The answer must consist of every line in the data below that holds the word "near".
┄┄┄┄┄┄┄┄┄┄
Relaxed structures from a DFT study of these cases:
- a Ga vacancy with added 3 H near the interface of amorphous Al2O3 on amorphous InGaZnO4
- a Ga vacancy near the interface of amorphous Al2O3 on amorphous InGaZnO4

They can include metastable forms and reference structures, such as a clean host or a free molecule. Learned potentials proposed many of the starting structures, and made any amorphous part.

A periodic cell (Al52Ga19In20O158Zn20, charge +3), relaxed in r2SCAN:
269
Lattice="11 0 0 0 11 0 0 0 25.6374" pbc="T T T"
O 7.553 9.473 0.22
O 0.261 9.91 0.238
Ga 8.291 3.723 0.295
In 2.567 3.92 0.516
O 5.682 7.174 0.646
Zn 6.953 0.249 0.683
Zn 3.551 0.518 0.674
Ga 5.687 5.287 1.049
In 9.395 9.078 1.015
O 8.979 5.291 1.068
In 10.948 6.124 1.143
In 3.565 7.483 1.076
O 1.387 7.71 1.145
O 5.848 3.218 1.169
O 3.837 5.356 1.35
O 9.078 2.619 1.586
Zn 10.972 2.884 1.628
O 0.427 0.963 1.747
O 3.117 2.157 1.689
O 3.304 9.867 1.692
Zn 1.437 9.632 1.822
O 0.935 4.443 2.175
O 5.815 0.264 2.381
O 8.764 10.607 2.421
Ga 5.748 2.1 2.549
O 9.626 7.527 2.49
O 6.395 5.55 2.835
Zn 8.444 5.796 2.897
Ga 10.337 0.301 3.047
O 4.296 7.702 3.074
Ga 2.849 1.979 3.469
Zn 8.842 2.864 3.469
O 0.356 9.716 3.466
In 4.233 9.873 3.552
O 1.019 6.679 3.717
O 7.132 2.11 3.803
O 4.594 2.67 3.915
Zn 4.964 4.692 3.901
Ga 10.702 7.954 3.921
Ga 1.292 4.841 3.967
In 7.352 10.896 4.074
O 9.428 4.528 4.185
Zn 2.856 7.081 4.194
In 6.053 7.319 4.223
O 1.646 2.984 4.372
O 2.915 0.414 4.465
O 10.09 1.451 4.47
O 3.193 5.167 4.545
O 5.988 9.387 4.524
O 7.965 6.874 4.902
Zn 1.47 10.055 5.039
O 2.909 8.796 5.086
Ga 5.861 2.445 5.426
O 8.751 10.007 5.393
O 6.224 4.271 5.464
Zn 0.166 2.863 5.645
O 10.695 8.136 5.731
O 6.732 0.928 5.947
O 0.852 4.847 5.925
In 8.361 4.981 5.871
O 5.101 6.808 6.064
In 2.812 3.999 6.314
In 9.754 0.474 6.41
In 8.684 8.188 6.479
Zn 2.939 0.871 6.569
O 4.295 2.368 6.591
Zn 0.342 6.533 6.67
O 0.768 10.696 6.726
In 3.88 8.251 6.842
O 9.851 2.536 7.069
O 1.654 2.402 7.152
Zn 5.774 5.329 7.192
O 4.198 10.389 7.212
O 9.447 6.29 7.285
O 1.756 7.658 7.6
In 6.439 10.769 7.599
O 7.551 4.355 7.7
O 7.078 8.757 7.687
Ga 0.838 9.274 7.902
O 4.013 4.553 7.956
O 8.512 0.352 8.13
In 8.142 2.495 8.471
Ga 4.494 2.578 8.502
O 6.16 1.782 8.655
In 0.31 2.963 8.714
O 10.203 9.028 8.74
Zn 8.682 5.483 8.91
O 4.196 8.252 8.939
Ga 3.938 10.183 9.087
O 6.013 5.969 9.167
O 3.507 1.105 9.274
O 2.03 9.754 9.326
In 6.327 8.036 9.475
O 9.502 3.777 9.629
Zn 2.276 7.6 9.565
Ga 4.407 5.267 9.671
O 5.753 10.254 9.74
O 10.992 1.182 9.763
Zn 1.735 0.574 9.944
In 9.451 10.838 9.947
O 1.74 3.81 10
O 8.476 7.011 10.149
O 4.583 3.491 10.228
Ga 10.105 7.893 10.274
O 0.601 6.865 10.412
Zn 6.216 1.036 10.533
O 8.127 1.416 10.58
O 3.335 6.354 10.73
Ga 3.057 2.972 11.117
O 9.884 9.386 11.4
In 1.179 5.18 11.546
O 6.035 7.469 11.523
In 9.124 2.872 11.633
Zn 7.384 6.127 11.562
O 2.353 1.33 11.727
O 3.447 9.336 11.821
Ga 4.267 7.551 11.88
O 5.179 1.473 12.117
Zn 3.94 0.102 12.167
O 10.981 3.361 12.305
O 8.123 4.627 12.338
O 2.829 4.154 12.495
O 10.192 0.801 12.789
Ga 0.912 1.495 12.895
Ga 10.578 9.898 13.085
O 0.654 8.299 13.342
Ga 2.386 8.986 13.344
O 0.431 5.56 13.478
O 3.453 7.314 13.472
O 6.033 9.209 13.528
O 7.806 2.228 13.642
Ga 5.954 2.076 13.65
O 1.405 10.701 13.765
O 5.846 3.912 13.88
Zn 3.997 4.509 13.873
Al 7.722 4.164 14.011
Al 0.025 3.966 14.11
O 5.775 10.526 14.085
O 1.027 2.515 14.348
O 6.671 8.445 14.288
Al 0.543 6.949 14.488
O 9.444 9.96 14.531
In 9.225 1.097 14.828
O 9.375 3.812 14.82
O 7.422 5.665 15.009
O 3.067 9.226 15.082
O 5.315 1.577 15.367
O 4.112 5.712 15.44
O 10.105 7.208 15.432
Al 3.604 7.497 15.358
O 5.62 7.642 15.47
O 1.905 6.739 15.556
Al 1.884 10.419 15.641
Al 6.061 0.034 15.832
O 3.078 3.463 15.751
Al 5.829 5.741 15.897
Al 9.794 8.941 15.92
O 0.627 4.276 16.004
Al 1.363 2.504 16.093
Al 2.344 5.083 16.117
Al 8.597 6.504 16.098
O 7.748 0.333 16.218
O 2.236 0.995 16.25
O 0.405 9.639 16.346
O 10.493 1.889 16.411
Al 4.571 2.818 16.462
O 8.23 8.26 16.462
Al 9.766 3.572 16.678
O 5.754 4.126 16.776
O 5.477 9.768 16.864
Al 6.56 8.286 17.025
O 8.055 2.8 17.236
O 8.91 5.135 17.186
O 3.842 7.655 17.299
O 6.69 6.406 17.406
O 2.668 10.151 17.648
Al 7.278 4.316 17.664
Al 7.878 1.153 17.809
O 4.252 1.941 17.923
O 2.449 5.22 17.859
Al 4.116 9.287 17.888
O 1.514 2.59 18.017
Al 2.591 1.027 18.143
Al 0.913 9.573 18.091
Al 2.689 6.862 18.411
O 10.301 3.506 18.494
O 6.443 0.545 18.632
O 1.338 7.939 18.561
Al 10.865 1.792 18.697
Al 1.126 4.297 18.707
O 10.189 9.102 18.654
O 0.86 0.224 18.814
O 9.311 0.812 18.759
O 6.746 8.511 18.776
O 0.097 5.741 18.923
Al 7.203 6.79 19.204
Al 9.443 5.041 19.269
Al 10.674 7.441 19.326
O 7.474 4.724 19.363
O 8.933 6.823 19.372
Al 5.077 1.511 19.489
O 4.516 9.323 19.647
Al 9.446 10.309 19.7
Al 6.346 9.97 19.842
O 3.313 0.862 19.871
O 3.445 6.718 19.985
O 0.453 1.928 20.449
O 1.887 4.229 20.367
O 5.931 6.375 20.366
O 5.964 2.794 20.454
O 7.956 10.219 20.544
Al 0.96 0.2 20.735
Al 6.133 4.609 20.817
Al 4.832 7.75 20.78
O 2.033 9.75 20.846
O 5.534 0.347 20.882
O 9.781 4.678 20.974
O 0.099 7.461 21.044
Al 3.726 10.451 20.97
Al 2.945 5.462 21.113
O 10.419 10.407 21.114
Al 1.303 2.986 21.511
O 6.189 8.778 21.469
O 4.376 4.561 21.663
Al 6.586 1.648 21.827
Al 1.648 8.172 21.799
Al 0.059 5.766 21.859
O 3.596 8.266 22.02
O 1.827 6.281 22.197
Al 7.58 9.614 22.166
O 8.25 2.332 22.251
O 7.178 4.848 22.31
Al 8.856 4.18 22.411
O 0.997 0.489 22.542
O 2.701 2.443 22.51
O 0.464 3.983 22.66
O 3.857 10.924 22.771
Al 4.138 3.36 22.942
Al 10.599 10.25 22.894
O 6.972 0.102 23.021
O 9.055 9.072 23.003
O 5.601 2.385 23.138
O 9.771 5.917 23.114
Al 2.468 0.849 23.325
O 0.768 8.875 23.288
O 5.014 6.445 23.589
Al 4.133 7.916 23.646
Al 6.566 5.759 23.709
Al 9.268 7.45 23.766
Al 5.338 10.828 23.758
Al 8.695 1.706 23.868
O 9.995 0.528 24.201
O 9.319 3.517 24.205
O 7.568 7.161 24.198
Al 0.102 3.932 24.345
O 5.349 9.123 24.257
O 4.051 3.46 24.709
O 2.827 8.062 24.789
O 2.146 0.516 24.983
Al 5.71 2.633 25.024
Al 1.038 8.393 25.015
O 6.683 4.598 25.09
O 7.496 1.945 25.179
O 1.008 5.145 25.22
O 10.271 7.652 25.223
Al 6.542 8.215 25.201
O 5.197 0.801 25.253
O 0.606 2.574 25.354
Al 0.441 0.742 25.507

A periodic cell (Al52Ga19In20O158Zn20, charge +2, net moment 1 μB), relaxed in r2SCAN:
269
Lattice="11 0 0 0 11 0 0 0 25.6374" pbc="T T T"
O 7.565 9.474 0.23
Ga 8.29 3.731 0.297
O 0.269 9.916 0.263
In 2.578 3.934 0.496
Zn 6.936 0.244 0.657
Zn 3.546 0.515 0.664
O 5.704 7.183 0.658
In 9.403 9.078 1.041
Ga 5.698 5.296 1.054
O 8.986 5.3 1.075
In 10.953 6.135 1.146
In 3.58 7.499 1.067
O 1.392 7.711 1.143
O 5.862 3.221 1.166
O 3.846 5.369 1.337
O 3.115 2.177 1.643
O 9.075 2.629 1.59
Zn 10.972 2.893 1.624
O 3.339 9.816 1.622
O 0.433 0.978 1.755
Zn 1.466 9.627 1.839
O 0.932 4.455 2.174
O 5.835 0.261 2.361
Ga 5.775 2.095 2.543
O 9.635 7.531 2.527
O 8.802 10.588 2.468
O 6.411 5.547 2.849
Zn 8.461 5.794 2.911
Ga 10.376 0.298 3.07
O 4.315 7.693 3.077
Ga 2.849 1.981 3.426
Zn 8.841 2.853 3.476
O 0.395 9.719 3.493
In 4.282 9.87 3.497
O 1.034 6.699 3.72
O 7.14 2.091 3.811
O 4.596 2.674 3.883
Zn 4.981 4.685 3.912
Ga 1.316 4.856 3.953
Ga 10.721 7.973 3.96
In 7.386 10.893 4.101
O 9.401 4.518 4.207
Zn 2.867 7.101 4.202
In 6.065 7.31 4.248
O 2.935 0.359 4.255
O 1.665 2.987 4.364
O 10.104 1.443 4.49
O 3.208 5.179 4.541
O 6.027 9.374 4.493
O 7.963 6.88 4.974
┄┄┄┄┄┄┄┄┄┄
Answer area:
- a Ga vacancy with added 3 H near the interface of amorphous Al2O3 on amorphous InGaZnO4
- a Ga vacancy near the interface of amorphous Al2O3 on amorphous InGaZnO4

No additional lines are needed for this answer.